AIM OF THE TASK.
Within the data that follows, set down exactly the lines from the one containing "barium yttrium oxide" through the one containing "Co3 Hf2 Mn1", both ends included.

··· SOURCE MATERIAL

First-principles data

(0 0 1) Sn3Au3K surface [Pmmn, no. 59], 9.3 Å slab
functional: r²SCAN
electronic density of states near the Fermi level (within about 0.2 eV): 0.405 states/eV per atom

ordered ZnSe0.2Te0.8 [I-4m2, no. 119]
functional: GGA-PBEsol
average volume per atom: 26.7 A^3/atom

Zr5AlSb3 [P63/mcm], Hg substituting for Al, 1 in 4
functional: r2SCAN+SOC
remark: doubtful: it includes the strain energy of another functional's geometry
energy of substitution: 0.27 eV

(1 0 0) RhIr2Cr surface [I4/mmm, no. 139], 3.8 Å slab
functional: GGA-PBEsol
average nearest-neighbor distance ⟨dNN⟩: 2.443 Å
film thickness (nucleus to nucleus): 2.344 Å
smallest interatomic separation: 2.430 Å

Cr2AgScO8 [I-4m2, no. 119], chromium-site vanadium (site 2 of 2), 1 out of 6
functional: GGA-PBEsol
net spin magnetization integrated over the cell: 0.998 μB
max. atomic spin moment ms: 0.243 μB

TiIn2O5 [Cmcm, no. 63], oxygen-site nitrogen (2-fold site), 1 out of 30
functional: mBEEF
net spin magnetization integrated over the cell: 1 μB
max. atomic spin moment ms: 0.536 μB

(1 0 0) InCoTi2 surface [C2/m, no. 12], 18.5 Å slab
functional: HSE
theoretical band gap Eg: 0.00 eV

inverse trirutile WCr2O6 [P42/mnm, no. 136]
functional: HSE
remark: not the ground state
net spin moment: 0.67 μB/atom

······
··· SOURCE MATERIAL

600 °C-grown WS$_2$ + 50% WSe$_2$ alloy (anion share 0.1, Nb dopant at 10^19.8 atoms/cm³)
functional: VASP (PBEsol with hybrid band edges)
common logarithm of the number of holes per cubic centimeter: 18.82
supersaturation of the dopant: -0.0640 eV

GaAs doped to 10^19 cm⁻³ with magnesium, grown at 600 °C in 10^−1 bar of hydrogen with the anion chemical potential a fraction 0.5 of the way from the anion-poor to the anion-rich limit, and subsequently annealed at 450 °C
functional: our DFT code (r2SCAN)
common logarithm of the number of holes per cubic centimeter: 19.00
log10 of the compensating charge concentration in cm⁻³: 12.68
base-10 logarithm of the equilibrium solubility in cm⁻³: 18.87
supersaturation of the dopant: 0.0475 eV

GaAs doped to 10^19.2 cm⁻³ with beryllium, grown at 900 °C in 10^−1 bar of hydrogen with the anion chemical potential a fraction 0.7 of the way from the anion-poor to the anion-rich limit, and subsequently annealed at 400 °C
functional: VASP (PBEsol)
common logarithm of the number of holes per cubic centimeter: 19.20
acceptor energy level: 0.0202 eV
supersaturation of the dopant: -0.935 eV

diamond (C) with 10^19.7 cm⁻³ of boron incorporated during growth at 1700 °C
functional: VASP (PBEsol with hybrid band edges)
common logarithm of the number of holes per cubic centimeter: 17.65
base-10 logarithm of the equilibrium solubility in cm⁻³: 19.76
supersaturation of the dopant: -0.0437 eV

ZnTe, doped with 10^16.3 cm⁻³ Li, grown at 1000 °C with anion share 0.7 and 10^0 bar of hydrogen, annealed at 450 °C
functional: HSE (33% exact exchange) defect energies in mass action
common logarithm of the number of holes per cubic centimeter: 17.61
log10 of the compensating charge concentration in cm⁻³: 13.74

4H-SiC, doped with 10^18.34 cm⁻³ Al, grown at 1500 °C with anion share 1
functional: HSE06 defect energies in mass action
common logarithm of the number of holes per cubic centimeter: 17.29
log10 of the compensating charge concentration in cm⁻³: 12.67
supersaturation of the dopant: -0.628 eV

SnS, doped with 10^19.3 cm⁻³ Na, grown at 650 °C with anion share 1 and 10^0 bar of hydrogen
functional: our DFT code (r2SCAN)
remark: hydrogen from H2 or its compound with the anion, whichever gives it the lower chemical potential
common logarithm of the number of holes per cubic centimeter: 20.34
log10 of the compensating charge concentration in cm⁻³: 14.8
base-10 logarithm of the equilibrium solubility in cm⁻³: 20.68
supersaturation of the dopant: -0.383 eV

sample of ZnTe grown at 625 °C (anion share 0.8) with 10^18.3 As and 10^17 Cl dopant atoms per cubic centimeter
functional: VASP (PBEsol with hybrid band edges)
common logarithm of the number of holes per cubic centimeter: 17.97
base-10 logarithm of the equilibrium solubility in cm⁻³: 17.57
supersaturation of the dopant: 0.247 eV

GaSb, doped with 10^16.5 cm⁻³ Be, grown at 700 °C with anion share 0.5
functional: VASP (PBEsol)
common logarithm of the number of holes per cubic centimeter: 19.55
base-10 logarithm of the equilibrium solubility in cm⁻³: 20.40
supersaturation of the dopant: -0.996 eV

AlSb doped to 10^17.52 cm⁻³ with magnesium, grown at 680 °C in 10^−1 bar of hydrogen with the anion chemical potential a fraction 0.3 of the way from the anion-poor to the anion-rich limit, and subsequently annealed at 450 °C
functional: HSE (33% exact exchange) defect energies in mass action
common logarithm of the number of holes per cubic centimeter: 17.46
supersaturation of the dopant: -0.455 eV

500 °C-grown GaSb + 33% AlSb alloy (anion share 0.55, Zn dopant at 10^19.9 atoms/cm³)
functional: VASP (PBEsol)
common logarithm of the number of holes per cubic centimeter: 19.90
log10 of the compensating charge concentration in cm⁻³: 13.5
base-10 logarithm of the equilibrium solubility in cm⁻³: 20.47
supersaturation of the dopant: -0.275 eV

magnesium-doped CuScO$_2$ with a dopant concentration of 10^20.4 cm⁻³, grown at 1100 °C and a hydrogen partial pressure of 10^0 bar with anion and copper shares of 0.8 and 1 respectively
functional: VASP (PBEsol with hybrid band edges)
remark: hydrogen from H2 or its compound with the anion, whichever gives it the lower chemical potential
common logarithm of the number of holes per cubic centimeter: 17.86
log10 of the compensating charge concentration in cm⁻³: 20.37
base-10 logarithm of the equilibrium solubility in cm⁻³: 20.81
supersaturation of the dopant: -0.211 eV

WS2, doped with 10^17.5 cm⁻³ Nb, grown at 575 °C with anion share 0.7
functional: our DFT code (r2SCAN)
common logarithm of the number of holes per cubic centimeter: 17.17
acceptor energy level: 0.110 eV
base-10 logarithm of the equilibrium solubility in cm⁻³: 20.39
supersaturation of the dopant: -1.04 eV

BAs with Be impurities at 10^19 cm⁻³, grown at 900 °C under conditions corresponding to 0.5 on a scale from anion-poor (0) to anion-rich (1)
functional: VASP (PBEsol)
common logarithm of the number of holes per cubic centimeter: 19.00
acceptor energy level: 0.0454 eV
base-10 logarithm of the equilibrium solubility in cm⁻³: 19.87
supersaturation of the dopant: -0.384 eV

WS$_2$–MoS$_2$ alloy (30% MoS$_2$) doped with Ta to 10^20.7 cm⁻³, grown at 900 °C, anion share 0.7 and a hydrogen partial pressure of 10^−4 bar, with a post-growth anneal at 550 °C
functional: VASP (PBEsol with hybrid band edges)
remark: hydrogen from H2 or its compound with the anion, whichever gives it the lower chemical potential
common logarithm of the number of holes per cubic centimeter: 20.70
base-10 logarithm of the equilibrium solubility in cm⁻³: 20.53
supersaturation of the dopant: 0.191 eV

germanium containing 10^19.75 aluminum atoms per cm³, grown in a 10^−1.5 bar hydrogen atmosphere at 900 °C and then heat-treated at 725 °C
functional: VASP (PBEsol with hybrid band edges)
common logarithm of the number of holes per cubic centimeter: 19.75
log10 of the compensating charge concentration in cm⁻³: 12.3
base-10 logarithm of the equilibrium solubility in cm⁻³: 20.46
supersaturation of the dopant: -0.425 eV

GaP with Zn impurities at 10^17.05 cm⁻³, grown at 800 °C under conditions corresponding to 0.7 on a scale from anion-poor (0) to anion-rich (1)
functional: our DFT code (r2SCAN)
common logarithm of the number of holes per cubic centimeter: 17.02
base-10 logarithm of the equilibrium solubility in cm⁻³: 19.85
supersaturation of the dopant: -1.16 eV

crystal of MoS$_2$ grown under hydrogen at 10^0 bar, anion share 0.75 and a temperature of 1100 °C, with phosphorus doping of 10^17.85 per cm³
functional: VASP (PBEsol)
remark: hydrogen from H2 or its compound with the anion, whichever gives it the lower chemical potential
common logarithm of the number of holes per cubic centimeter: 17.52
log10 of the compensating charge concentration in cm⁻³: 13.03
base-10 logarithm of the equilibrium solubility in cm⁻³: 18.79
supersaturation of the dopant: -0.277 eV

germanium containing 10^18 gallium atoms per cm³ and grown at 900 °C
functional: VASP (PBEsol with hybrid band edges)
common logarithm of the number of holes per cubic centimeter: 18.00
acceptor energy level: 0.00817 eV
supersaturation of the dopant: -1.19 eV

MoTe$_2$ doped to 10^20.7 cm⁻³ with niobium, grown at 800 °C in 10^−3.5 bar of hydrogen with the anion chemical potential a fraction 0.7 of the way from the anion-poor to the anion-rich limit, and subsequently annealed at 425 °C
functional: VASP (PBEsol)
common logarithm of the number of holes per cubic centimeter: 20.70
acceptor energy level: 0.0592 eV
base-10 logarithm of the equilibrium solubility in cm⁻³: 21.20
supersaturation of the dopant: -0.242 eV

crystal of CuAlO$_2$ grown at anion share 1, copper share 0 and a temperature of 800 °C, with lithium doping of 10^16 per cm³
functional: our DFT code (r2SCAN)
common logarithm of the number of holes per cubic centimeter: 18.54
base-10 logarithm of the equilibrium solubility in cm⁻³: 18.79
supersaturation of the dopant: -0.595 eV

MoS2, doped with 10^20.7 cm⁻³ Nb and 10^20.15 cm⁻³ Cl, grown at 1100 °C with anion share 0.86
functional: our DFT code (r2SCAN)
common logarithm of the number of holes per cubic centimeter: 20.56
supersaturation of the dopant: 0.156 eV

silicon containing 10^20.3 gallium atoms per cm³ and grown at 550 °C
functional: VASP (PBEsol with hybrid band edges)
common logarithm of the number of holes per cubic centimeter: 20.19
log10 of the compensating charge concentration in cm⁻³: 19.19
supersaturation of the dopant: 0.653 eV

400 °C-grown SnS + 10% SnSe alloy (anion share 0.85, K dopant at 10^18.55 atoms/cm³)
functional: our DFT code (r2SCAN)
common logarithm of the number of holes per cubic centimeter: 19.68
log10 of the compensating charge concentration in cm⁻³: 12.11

······
··· SOURCE MATERIAL

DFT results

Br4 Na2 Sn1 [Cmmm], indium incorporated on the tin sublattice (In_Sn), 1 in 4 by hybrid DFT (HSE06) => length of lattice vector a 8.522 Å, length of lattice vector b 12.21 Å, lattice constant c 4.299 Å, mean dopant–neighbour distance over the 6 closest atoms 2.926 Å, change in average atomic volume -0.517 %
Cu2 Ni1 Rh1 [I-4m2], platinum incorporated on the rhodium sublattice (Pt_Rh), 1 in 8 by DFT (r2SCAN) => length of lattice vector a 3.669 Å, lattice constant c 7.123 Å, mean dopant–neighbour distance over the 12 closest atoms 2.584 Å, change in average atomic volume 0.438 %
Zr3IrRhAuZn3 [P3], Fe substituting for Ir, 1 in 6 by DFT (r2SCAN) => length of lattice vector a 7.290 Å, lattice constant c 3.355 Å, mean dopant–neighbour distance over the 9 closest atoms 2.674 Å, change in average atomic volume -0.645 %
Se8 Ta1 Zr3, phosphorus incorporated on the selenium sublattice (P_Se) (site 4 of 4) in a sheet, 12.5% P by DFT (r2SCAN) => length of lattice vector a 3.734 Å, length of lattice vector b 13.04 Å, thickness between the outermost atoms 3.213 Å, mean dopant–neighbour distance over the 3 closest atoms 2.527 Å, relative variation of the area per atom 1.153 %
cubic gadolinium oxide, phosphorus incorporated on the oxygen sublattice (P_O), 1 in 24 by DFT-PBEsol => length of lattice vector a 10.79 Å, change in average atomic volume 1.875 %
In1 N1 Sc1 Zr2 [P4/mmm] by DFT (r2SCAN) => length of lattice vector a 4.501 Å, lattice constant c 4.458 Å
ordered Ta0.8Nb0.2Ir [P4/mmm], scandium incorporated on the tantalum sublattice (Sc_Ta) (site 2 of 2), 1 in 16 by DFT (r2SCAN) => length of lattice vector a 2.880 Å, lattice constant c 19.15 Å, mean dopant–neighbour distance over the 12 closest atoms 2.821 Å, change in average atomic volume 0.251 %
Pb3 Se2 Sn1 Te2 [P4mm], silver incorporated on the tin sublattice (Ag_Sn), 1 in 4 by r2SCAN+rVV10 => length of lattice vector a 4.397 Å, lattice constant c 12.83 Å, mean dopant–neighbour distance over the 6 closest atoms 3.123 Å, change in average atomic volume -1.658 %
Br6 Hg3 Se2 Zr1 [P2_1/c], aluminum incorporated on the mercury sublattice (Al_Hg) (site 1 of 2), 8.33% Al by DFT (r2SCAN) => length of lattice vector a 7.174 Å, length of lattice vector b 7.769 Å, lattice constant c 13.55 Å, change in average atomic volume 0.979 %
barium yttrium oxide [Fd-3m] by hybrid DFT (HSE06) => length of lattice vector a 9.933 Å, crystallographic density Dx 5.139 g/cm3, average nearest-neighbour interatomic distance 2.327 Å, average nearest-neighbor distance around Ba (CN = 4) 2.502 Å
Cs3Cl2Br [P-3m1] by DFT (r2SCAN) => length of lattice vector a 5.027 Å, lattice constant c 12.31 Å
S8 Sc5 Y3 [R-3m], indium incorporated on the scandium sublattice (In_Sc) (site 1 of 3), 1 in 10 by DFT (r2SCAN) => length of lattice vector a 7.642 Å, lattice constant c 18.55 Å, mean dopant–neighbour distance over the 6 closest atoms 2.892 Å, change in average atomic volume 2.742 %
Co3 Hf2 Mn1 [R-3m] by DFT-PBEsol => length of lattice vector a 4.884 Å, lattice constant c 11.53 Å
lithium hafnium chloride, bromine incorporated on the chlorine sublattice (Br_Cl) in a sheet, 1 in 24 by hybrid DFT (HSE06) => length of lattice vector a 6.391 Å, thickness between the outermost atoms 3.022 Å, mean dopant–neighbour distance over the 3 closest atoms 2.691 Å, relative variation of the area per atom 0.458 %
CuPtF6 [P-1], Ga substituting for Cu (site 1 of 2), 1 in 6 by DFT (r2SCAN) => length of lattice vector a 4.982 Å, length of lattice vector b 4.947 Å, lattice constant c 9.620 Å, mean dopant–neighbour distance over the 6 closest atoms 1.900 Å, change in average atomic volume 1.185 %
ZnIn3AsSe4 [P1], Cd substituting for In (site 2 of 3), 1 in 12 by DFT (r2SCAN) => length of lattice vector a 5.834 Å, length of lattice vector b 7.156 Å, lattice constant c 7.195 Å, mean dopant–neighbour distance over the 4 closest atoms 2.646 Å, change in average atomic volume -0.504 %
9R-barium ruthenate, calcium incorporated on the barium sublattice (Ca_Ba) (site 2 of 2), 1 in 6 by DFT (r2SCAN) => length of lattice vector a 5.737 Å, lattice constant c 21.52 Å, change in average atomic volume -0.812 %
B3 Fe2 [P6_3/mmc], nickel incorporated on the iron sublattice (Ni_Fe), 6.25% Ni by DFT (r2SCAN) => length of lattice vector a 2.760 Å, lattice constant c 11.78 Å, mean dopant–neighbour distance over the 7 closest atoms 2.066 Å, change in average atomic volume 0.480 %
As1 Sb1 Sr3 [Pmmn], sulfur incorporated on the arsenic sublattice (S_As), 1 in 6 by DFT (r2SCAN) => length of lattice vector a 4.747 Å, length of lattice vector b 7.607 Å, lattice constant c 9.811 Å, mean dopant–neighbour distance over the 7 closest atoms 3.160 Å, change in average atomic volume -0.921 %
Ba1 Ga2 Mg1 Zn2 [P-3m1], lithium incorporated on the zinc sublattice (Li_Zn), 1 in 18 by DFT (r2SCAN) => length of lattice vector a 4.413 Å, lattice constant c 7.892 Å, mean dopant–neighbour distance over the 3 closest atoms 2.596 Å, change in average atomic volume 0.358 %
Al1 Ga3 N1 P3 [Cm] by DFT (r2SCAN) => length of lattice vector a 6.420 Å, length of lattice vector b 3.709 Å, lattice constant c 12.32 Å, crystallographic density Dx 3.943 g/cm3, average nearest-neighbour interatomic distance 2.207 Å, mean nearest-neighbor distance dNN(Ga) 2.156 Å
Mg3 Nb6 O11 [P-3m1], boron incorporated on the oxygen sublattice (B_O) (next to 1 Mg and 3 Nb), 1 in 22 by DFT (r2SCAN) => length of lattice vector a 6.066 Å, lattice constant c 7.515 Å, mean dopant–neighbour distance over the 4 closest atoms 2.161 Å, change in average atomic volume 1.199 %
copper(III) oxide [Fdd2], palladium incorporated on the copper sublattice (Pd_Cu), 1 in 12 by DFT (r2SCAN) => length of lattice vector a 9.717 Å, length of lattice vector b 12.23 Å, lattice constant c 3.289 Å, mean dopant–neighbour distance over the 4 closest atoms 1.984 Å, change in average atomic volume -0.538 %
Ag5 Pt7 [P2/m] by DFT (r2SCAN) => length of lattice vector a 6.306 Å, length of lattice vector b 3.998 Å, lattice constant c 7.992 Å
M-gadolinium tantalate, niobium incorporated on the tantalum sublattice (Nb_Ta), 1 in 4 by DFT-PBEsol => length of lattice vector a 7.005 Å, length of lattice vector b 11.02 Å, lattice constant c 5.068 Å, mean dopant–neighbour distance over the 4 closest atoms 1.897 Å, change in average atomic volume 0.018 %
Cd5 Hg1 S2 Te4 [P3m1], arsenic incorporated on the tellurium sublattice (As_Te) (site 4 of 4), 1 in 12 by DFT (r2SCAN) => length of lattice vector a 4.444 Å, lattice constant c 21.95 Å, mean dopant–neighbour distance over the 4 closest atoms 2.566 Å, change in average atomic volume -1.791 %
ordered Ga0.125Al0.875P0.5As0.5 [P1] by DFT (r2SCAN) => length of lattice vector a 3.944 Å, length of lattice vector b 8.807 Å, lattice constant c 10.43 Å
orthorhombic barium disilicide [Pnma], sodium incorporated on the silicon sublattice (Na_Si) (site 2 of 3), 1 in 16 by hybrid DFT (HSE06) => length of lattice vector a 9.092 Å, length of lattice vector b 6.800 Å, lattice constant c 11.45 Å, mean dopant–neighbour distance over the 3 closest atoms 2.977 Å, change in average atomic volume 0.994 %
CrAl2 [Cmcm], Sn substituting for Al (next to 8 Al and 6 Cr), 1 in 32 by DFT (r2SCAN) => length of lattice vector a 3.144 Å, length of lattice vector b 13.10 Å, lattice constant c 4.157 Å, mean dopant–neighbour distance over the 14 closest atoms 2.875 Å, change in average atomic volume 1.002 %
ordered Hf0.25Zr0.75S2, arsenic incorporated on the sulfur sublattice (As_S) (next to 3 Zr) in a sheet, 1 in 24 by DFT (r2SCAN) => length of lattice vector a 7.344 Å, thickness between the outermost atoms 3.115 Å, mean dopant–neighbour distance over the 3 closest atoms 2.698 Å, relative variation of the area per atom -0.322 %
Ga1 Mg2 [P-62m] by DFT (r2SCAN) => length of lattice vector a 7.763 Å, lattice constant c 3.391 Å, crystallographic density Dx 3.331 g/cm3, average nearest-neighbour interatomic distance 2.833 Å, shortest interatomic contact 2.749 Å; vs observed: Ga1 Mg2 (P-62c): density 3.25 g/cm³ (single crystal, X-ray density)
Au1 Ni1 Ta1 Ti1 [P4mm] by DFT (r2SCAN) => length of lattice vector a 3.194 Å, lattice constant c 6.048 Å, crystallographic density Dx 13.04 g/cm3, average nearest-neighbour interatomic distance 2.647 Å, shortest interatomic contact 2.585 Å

······

TASK SOLUTION.
barium yttrium oxide [Fd-3m] by hybrid DFT (HSE06) => length of lattice vector a 9.933 Å, crystallographic density Dx 5.139 g/cm3, average nearest-neighbour interatomic distance 2.327 Å, average nearest-neighbor distance around Ba (CN = 4) 2.502 Å
Cs3Cl2Br [P-3m1] by DFT (r2SCAN) => length of lattice vector a 5.027 Å, lattice constant c 12.31 Å
S8 Sc5 Y3 [R-3m], indium incorporated on the scandium sublattice (In_Sc) (site 1 of 3), 1 in 10 by DFT (r2SCAN) => length of lattice vector a 7.642 Å, lattice constant c 18.55 Å, mean dopant–neighbour distance over the 6 closest atoms 2.892 Å, change in average atomic volume 2.742 %
Co3 Hf2 Mn1 [R-3m] by DFT-PBEsol => length of lattice vector a 4.884 Å, lattice constant c 11.53 Å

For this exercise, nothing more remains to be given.